Filter the listing below, please, and copy only the lines with the word "obtain".

#### Task input:
---------------

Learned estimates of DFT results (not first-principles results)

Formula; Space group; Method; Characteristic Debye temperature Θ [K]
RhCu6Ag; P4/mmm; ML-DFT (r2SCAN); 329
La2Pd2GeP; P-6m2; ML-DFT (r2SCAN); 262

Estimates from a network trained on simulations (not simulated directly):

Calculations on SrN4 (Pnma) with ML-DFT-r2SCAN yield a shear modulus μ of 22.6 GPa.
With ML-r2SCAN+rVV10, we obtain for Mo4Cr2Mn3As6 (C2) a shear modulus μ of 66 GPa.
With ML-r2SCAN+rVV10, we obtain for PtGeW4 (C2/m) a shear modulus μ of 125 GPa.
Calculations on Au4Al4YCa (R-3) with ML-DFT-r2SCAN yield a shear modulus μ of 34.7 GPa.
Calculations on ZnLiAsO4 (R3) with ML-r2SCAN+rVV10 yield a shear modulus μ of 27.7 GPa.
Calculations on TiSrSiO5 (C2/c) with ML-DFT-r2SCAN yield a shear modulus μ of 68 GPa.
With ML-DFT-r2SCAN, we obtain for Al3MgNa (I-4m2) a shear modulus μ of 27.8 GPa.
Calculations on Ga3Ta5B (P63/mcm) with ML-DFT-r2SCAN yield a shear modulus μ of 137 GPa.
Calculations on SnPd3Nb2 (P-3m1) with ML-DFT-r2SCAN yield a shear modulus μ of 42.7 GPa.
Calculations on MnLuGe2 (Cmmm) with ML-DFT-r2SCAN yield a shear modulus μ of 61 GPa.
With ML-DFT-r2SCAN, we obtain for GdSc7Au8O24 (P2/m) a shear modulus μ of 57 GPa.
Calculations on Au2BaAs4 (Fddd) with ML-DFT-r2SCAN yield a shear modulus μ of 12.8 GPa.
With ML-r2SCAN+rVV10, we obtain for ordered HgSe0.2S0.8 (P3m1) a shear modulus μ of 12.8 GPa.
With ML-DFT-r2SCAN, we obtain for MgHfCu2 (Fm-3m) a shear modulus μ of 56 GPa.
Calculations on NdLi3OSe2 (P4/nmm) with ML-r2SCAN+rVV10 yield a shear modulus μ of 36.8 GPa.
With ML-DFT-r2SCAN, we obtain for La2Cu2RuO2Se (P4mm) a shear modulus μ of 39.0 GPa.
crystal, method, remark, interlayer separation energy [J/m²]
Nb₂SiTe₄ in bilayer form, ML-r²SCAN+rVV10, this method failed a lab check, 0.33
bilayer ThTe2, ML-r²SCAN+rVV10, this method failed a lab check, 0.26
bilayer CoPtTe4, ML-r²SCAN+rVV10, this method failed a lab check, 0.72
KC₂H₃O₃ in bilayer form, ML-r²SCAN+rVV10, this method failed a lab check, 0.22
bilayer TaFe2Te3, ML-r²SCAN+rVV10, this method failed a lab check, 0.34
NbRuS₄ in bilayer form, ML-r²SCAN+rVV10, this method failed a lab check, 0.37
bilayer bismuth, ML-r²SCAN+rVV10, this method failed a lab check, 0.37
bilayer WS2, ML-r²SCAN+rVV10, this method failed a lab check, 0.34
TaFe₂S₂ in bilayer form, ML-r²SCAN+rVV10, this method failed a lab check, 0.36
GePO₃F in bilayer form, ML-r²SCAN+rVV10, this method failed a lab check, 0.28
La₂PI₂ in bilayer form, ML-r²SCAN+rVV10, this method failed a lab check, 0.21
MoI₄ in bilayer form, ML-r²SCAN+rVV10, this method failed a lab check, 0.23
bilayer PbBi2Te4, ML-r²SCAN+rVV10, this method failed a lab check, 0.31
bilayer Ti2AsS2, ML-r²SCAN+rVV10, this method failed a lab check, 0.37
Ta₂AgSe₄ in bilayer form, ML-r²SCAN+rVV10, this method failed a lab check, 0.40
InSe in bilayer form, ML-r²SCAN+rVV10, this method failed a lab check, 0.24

---------------

#### Answer to this exercise:
With ML-r2SCAN+rVV10, we obtain for Mo4Cr2Mn3As6 (C2) a shear modulus μ of 66 GPa.
With ML-r2SCAN+rVV10, we obtain for PtGeW4 (C2/m) a shear modulus μ of 125 GPa.
With ML-DFT-r2SCAN, we obtain for Al3MgNa (I-4m2) a shear modulus μ of 27.8 GPa.
With ML-DFT-r2SCAN, we obtain for GdSc7Au8O24 (P2/m) a shear modulus μ of 57 GPa.
With ML-r2SCAN+rVV10, we obtain for ordered HgSe0.2S0.8 (P3m1) a shear modulus μ of 12.8 GPa.
With ML-DFT-r2SCAN, we obtain for MgHfCu2 (Fm-3m) a shear modulus μ of 56 GPa.
With ML-DFT-r2SCAN, we obtain for La2Cu2RuO2Se (P4mm) a shear modulus μ of 39.0 GPa.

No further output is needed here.